> WHAT YOU ARE ASKED TO DO: Copy all lines below containing "held".
Start of Block
Relaxed surfaces of Nb3Ge (P42/n)

Miller indices refer to the conventional cell with roughly a = 10.3 Å, c = 5.3 Å. A slab's termination, or an adsorbate's site, needn't be the most stable one. Unless it was free, the lattice is the bulk crystal's, which may come from another functional.

A (110) slab (16 Ge and 48 Nb atoms), relaxed in r2SCAN:
64
Lattice="5.2643 0 0 0 14.584 0 0 0 27.9492" pbc="T T F"
Nb 4.109 3.371 7.736
Ge 0.302 5.543 7.663
Nb 1.155 10.663 7.736
Ge 4.962 12.835 7.663
Nb 2.908 5.895 7.857
Nb 2.356 13.187 7.857
Nb 0.061 0.841 8.188
Ge 2.679 1.214 8.217
Nb 5.204 8.133 8.188
Ge 2.585 8.507 8.217
Nb 1.506 3.52 8.993
Nb 3.758 10.812 8.993
Nb 1.475 6.519 10.082
Nb 3.789 13.811 10.082
Nb 4.228 4.961 10.192
Nb 1.037 12.253 10.192
Nb 4.071 2.264 10.427
Nb 1.193 9.556 10.427
Nb 1.371 0.724 10.534
Nb 3.893 8.016 10.534
Nb 1.506 3.745 11.697
Nb 3.758 11.037 11.697
Ge 2.852 6.005 12.241
Ge 2.412 13.297 12.241
Ge 0.156 1.71 12.71
Nb 0.195 6.362 12.738
Ge 5.109 9.002 12.71
Nb 5.069 13.654 12.738
Nb 2.768 1.203 13.044
Nb 2.496 8.495 13.044
Nb 4.033 3.83 13.264
Nb 1.232 11.122 13.264
Nb 1.232 3.462 14.685
Nb 4.033 10.754 14.685
Nb 2.496 6.089 14.905
Nb 2.768 13.381 14.905
Nb 5.069 0.93 15.211
Ge 5.109 5.582 15.239
Nb 0.195 8.222 15.211
Ge 0.156 12.874 15.239
Ge 2.412 1.287 15.708
Ge 2.852 8.579 15.708
Nb 3.758 3.547 16.252
Nb 1.506 10.839 16.252
Nb 3.893 6.568 17.415
Nb 1.371 13.86 17.415
Nb 1.193 5.028 17.522
Nb 4.071 12.32 17.522
Nb 1.037 2.331 17.757
Nb 4.228 9.623 17.757
Nb 3.789 0.774 17.868
Nb 1.475 8.066 17.868
Nb 3.758 3.772 18.957
Nb 1.506 11.064 18.957
Ge 2.585 6.078 19.732
Ge 2.679 13.37 19.732
Nb 5.204 6.451 19.761
Nb 0.061 13.743 19.761
Nb 2.356 1.397 20.092
Nb 2.908 8.689 20.092
Nb 1.155 3.921 20.213
Nb 4.109 11.213 20.213
Ge 4.962 1.749 20.286
Ge 0.302 9.041 20.286

A (100) slab (8 Ge and 24 Nb atoms), relaxed in r2SCAN with the first 13 atoms held:
32
Lattice="5.2643 0 0 0 10.3125 0 0 0 24.5526" pbc="T T F"
Nb 1.399 9.931 10.34
Ge 2.456 2.293 10.491
Nb 4.031 5.775 10.577
Nb 1.233 4.538 11.34
Ge 2.809 8.02 11.426
Nb 3.865 0.382 11.577
Nb 0.154 7.906 12.006
Nb 3.757 3.444 12.546
Nb 1.125 1.588 12.67
Ge 5.088 5.624 13.251
Nb 2.478 6.204 13.365
Nb 2.478 9.264 13.708
Ge 5.088 9.845 13.822
Nb 1.763 8.859 7.738
Nb 4.044 6.642 7.824
Ge 5.245 0.544 7.876
Nb 2.598 0.9 8.286
Ge 0.292 4.619 8.564
Nb 2.906 4.217 8.786
Nb 4.184 8.699 9.246
Nb 1.475 6.903 9.384
Nb 5.097 2.352 9.845
Nb 1.163 3.463 14.329
Nb 3.755 1.724 14.51
Nb 0.095 7.628 15.103
Nb 3.811 4.699 15.423
Nb 1.178 0.668 15.701
Ge 2.758 7.415 15.847
Nb 1.176 5.253 16.132
Nb 3.793 9.951 16.192
Ge 2.392 2.849 16.847
Nb 5.043 2.6 16.904

A (120) slab (24 Ge and 72 Nb atoms), relaxed in r2SCAN with the first 48 atoms held:
96
Lattice="5.2643 0 0 0 23.0594 0 0 0 29.2466" pbc="T T F"
Nb 1.399 18.383 11.593
Nb 3.757 9.159 11.663
Ge 2.809 16.188 11.71
Nb 2.787 0.139 12.002
Nb 0.154 15.826 12.178
Nb 4.139 2.961 12.253
Nb 1.233 7.642 12.252
Ge 5.088 13.229 12.271
Ge 0.176 0.607 12.363
Nb 4.031 6.194 12.382
Nb 1.125 10.875 12.382
Nb 5.11 21.069 12.456
Nb 2.478 13.697 12.633
Ge 2.456 20.707 12.924
Nb 1.507 4.677 12.972
Nb 3.865 18.513 13.041
Nb 3.865 11.465 13.899
Nb 1.507 2.241 13.969
Ge 2.456 9.27 14.016
Nb 2.478 16.281 14.308
Nb 5.11 8.908 14.484
Nb 4.031 0.724 14.558
Ge 0.176 6.311 14.577
Nb 1.125 19.102 14.559
Nb 4.139 3.957 14.688
Ge 5.088 16.749 14.669
Nb 1.233 22.335 14.688
Nb 0.154 14.151 14.762
Nb 2.787 6.779 14.939
Ge 2.809 13.79 15.23
Nb 1.399 11.595 15.347
Nb 3.757 20.818 15.278
Nb 1.399 4.547 16.205
Ge 2.809 2.352 16.322
Nb 3.757 18.383 16.275
Nb 2.787 9.363 16.614
Nb 0.154 1.99 16.79
Nb 4.139 12.184 16.865
Nb 1.233 16.866 16.864
Ge 5.088 22.452 16.883
Ge 0.176 9.831 16.975
Nb 4.031 15.418 16.994
Nb 1.125 20.099 16.994
Nb 5.11 7.233 17.068
Nb 2.478 22.92 17.245
Ge 2.456 6.872 17.536
Nb 1.507 13.9 17.584
Nb 3.865 4.677 17.653
Ge 0.2 14.439 7.59
Nb 2.812 13.958 7.691
Nb 3.912 16.651 7.806
Nb 4.022 19.687 7.897
Nb 1.425 21.045 7.906
Ge 2.356 11.421 8.027
Nb 5.023 11.855 8.071
Nb 1.509 18.47 8.518
Nb 3.794 9.377 8.737
Ge 2.485 0.149 9.239
Nb 1.463 16.075 9.361
Nb 4.104 2.186 9.807
Nb 5.168 22.656 9.825
Nb 2.551 7.133 9.947
Ge 5.192 7.498 9.894
Nb 1.135 9.896 9.889
Nb 4.031 14.552 9.948
Nb 1.203 13.053 10.055
Nb 4.117 17.748 10.059
Ge 0.125 20.104 10.051
Ge 2.842 4.524 10.323
Nb 2.754 20.662 10.291
Nb 0.199 4.944 10.386
Nb 3.696 11.626 10.617
Nb 1.445 2.335 10.788
Nb 3.815 20.719 18.433
Nb 1.57 11.453 18.609
Nb 5.067 18.128 18.853
Ge 2.419 18.54 18.925
Nb 2.704 2.408 18.964
Nb 1.125 5.368 19.218
Nb 4.067 10.007 19.188
Nb 0.112 0.313 19.311
Nb 1.253 8.543 19.286
Nb 2.719 15.933 19.301
Ge 0.09 2.922 19.373
Nb 4.12 13.177 19.355
Ge 0.079 15.571 19.351
Nb 1.228 20.892 19.517
Nb 3.834 7.016 19.842
Ge 2.801 22.963 19.951
Nb 3.565 4.575 20.446
Nb 1.473 13.686 20.509
Nb 0.247 11.241 21.164
Ge 2.905 11.628 21.212
Nb 1.323 6.56 21.411
Ge 5.032 8.683 21.637
Nb 2.417 9.08 21.599

A (130) slab (32 Ge and 96 Nb atoms), relaxed in r2SCAN:
128
Lattice="5.2643 0 0 0 32.6109 0 0 0 28.1578" pbc="T T F"
Nb 3.863 24.737 7.75
Nb 1.238 23.461 7.959
Nb 3.939 3.981 8.305
Ge 5.106 18.266 8.345
Nb 1.33 20.513 8.272
Ge 0.225 1.865 8.363
Nb 2.831 1.485 8.476
Nb 2.507 17.806 8.55
Ge 2.505 10.734 8.678
Nb 3.777 22.327 8.744
Ge 2.78 27.093 8.685
Nb 1.676 6.042 8.96
Nb 4.102 12.84 9.128
Ge 2.864 15.273 9.078
Nb 0.211 15.756 9.09
Nb 1.172 29.186 9.194
Ge 2.433 31.595 9.161
Nb 5.079 32.016 9.154
Nb 5.201 10.367 9.354
Nb 0.09 26.605 9.356
Ge 5.156 7.827 9.758
Nb 1.44 13.164 9.846
Nb 1.418 3.733 9.938
Nb 3.818 20.092 9.912
Nb 3.844 29.478 9.913
Nb 2.542 8.418 10.068
Ge 5.146 24.151 10.062
Nb 2.526 24.751 10.194
Nb 4.111 5.452 10.311
Nb 1.177 21.845 10.405
Nb 4.019 2.32 10.692
Nb 1.236 18.68 10.686
Nb 4.025 17.15 10.934
Nb 1.243 0.85 10.986
Nb 2.759 11.138 11.362
Nb 4.088 14.098 11.37
Nb 2.546 27.48 11.425
Nb 1.197 30.42 11.444
Ge 0.109 11.713 11.622
Nb 1.355 6.384 11.717
Nb 1.518 15.805 11.657
Ge 5.198 28.033 11.652
Nb 3.752 32.087 11.747
Nb 3.895 22.669 11.855
Nb 5.148 9.148 12.146
Ge 2.787 4.216 12.211
Ge 2.491 20.515 12.235
Nb 0.126 25.507 12.28
Nb 0.15 3.899 12.69
Ge 2.484 8.856 12.681
Nb 5.136 20.199 12.712
Ge 2.786 25.205 12.793
Ge 5.073 1.323 13.139
Nb 3.864 6.698 13.134
Nb 1.469 13.502 13.058
Ge 0.186 17.618 13.103
Nb 3.8 29.811 13.14
Nb 1.401 23.027 13.209
Nb 2.456 1.861 13.395
Nb 2.801 18.158 13.368
Nb 4.133 15.311 13.551
Nb 1.129 31.635 13.649
Nb 4.024 12.072 13.847
Nb 1.244 28.419 13.93
Nb 1.244 10.714 14.228
Nb 4.024 27.061 14.311
Nb 1.129 7.498 14.509
Nb 4.133 23.822 14.607
Nb 2.456 4.661 14.762
Nb 2.801 20.975 14.79
Nb 1.401 16.106 14.949
Ge 5.073 5.199 15.018
Nb 3.8 9.322 15.018
Nb 3.864 32.435 15.024
Ge 0.186 21.515 15.055
Nb 1.469 25.631 15.1
Ge 2.786 13.928 15.365
Nb 5.136 18.934 15.446
Nb 0.15 2.623 15.468
Ge 2.484 30.277 15.477
Ge 2.787 2.306 15.947
Nb 0.126 13.626 15.878
Ge 2.491 18.618 15.923
Nb 5.148 29.985 16.012
Nb 3.895 16.464 16.303
Nb 1.355 0.138 16.441
Nb 3.752 7.046 16.411
Ge 5.198 11.1 16.506
Nb 1.518 23.328 16.501
Ge 0.109 27.42 16.536
Nb 1.197 8.713 16.714
Nb 2.546 11.653 16.733
Nb 4.088 25.036 16.788
Nb 2.759 27.995 16.795
Nb 1.243 5.672 17.172
Nb 4.025 21.984 17.224
Nb 4.019 4.203 17.465
Nb 1.236 20.453 17.472
Nb 4.111 1.07 17.847
Nb 1.177 17.288 17.753
Nb 2.526 14.382 17.964
Ge 5.146 14.982 18.095
Nb 2.542 30.715 18.09
Nb 1.418 2.789 18.219
Nb 3.844 9.655 18.244
Nb 3.818 19.041 18.246
Nb 1.44 25.969 18.312
Ge 5.156 31.306 18.4
Nb 0.09 12.528 18.802
Nb 5.201 28.766 18.804
Nb 5.079 7.117 19.004
Ge 2.433 7.538 18.997
Nb 1.172 9.947 18.964
Nb 4.102 26.293 19.029
Nb 0.211 23.377 19.068
Ge 2.864 23.86 19.08
Nb 1.676 0.48 19.198
Nb 3.777 16.806 19.414
Ge 2.78 12.04 19.473
Ge 2.505 28.399 19.48
Nb 2.507 21.327 19.607
Nb 2.831 5.038 19.682
Ge 0.225 4.657 19.795
Ge 5.106 20.867 19.813
Nb 3.939 2.541 19.853
Nb 1.33 18.62 19.886
Nb 1.238 15.672 20.199
Nb 3.863 14.396 20.408
Relaxed structures from a DFT study of the reaction SiCl2(g) → SiCl2* (addition to dangling bonds; one Si atom bonds to the bare site) at a bare Si atom at a step's edge on otherwise H-covered 4H-SiC(000-1) with bilayer steps

They can include metastable forms and reference structures, such as a clean host or a free molecule. Learned potentials proposed many of the starting structures, and made any amorphous part.

A slab (C80Cl2H71Si81, net moment 1 μB), relaxed in r2SCAN+rVV10 with the first 96 atoms held:
234
Lattice="12.2996 0 0 0 21.3035 0 0 0 25" pbc="T T F"
H 0 0 6
H 3.075 0 6
H 6.15 0 6
H 9.225 0 6
H 1.537 2.663 6
H 4.612 2.663 6
H 7.687 2.663 6
H 10.762 2.663 6
H 0 5.326 6
H 3.075 5.326 6
H 6.15 5.326 6
H 9.225 5.326 6
H 1.537 7.989 6
H 4.612 7.989 6
H 7.687 7.989 6
H 10.762 7.989 6
H 0 10.652 6
H 3.075 10.652 6
H 6.15 10.652 6
H 9.225 10.652 6
H 1.537 13.315 6
H 4.612 13.315 6
H 7.687 13.315 6
H 10.762 13.315 6
H 0 15.978 6
H 3.075 15.978 6
H 6.15 15.978 6
H 9.225 15.978 6
H 1.537 18.641 6
H 4.612 18.641 6
H 7.687 18.641 6
H 10.762 18.641 6
Si 0 0 7.49
Si 3.075 0 7.49
Si 6.15 0 7.49
Si 9.225 0 7.49
Si 1.537 2.663 7.49
Si 4.612 2.663 7.49
Si 7.687 2.663 7.49
Si 10.762 2.663 7.49
Si 0 5.326 7.49
Si 3.075 5.326 7.49
Si 6.15 5.326 7.49
Si 9.225 5.326 7.49
Si 1.537 7.989 7.49
Si 4.612 7.989 7.49
Si 7.687 7.989 7.49
Si 10.762 7.989 7.49
Si 0 10.652 7.49
Si 3.075 10.652 7.49
Si 6.15 10.652 7.49
Si 9.225 10.652 7.49
Si 1.537 13.315 7.49
Si 4.612 13.315 7.49
Si 7.687 13.315 7.49
Si 10.762 13.315 7.49
Si 0 15.978 7.49
Si 3.075 15.978 7.49
Si 6.15 15.978 7.49
Si 9.225 15.978 7.49
Si 1.537 18.641 7.49
Si 4.612 18.641 7.49
Si 7.687 18.641 7.49
Si 10.762 18.641 7.49
C 0 1.775 8.117
C 3.075 1.775 8.117
C 6.15 1.775 8.117
C 9.225 1.775 8.117
C 1.537 4.438 8.117
C 4.612 4.438 8.117
C 7.687 4.438 8.117
C 10.762 4.438 8.117
C 0 7.101 8.117
C 3.075 7.101 8.117
C 6.15 7.101 8.117
C 9.225 7.101 8.117
C 1.537 9.764 8.117
C 4.612 9.764 8.117
C 7.687 9.764 8.117
C 10.762 9.764 8.117
C 0 12.427 8.117
C 3.075 12.427 8.117
C 6.15 12.427 8.117
C 9.225 12.427 8.117
C 1.537 15.09 8.117
C 4.612 15.09 8.117
C 7.687 15.09 8.117
C 10.762 15.09 8.117
C 0 17.753 8.117
C 3.075 17.753 8.117
C 6.15 17.753 8.117
C 9.225 17.753 8.117
C 1.537 20.416 8.117
C 4.612 20.416 8.117
C 7.687 20.416 8.117
C 10.762 20.416 8.117
Si 0 1.781 10.004
Si 3.074 1.781 10.004
Si 6.149 1.779 10.003
Si 9.225 1.78 10.003
Si 1.538 4.44 10.001
Si 4.612 4.441 10.001
Si 7.687 4.441 10
Si 10.763 4.438 9.999
Si 0.001 7.096 9.997
Si 3.076 7.102 9.999
Si 6.149 7.103 10
Si 9.222 7.102 9.999
Si 1.547 9.763 9.996
Si 4.612 9.763 9.997
Si 7.687 9.763 9.997
Si 10.754 9.763 9.995
Si 0 12.423 9.998
Si 3.076 12.423 9.999
Si 6.15 12.421 9.999
Si 9.223 12.423 9.999
Si 1.538 15.089 10.008
Si 4.613 15.088 10.008
Si 7.687 15.089 10.008
Si 10.762 15.089 10.008
Si 0 17.747 10.015
Si 3.075 17.747 10.015
Si 6.15 17.747 10.015
Si 9.225 17.747 10.015
Si 1.537 20.423 9.987
Si 4.612 20.423 9.986
Si 7.687 20.423 9.986
Si 10.762 20.423 9.987
C 1.537 0.889 10.591
C 4.612 0.889 10.591
C 7.687 0.889 10.591
C 10.762 0.889 10.591
C 0 3.556 10.593
C 3.075 3.556 10.593
C 6.149 3.555 10.592
C 9.224 3.556 10.592
C 1.538 6.22 10.58
C 4.613 6.218 10.584
C 7.686 6.218 10.584
C 10.761 6.217 10.582
C 0 8.875 10.627
C 3.076 8.874 10.63
C 6.15 8.881 10.622
C 9.224 8.874 10.63
C 1.538 11.532 10.631
C 4.612 11.532 10.632
C 7.688 11.532 10.632
C 10.762 11.532 10.63
C 0 14.193 10.629
C 3.075 14.193 10.629
C 6.15 14.193 10.629
C 9.225 14.193 10.629
C 0 19.536 10.568
C 3.075 19.536 10.568
C 6.15 19.536 10.568
C 9.225 19.536 10.568
C 1.537 16.865 10.664
C 4.612 16.865 10.664
C 7.687 16.865 10.664
C 10.762 16.865 10.664
H 1.537 0.887 11.692
H 4.612 0.885 11.692
H 7.687 0.884 11.692
H 10.763 0.885 11.692
H 0.006 3.563 11.694
H 3.068 3.563 11.694
H 6.149 3.558 11.693
H 9.227 3.561 11.694
H 1.552 6.191 11.679
H 4.617 6.207 11.685
H 7.679 6.208 11.685
H 10.746 6.187 11.683
H 0 19.584 11.662
H 3.075 19.584 11.662
H 6.15 19.584 11.662
H 9.225 19.584 11.662
Si 0.002 8.931 12.484
Si 3.079 8.852 12.51
Si 6.15 8.867 12.503
Si 9.222 8.858 12.509
Si 1.539 11.516 12.52
Si 4.615 11.51 12.521
Si 7.685 11.511 12.521
Si 10.761 11.518 12.519
Si 0 14.171 12.517
Si 3.075 14.17 12.518
Si 6.15 14.169 12.517
Si 9.225 14.171 12.518
Si 1.538 16.84 12.565
Si 4.612 16.839 12.566
Si 7.687 16.839 12.565
Si 10.762 16.84 12.565
H 12.264 7.435 13.02
H 3.074 7.454 13.022
H 9.233 7.457 13.024
C 1.54 9.723 13.126
C 4.607 9.727 13.127
C 7.693 9.727 13.127
C 10.761 9.727 13.123
C 0 12.392 13.118
C 3.075 12.391 13.12
C 6.15 12.391 13.119
C 9.224 12.392 13.119
C 1.537 15.045 13.116
C 4.612 15.044 13.116
C 7.687 15.044 13.116
C 10.762 15.045 13.116
C 0 17.596 13.314
C 3.075 17.595 13.314
C 6.15 17.595 13.314
C 9.225 17.595 13.314
H 0 18.686 13.303
H 3.076 18.686 13.302
H 6.149 18.685 13.302
H 9.224 18.686 13.302
Cl 1.406 5.199 14.201
H 1.524 9.722 14.224
H 4.606 9.725 14.225
H 7.694 9.727 14.225
H 10.778 9.73 14.221
H -0.001 12.4 14.218
H 3.075 12.399 14.22
H 6.15 12.402 14.219
H 9.226 12.4 14.22
H 1.537 15.035 14.217
H 4.613 15.034 14.217
H 7.687 15.034 14.217
H 10.762 15.035 14.216
Si 11.85 6.229 14.348
H 0 17.296 14.371
H 3.075 17.295 14.371
H 6.15 17.295 14.371
H 9.225 17.295 14.371
Cl 0.02 7.657 15.859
End of Block
> ANSWER SPACE:
A (100) slab (8 Ge and 24 Nb atoms), relaxed in r2SCAN with the first 13 atoms held:
A (120) slab (24 Ge and 72 Nb atoms), relaxed in r2SCAN with the first 48 atoms held:
A slab (C80Cl2H71Si81, net moment 1 μB), relaxed in r2SCAN+rVV10 with the first 96 atoms held:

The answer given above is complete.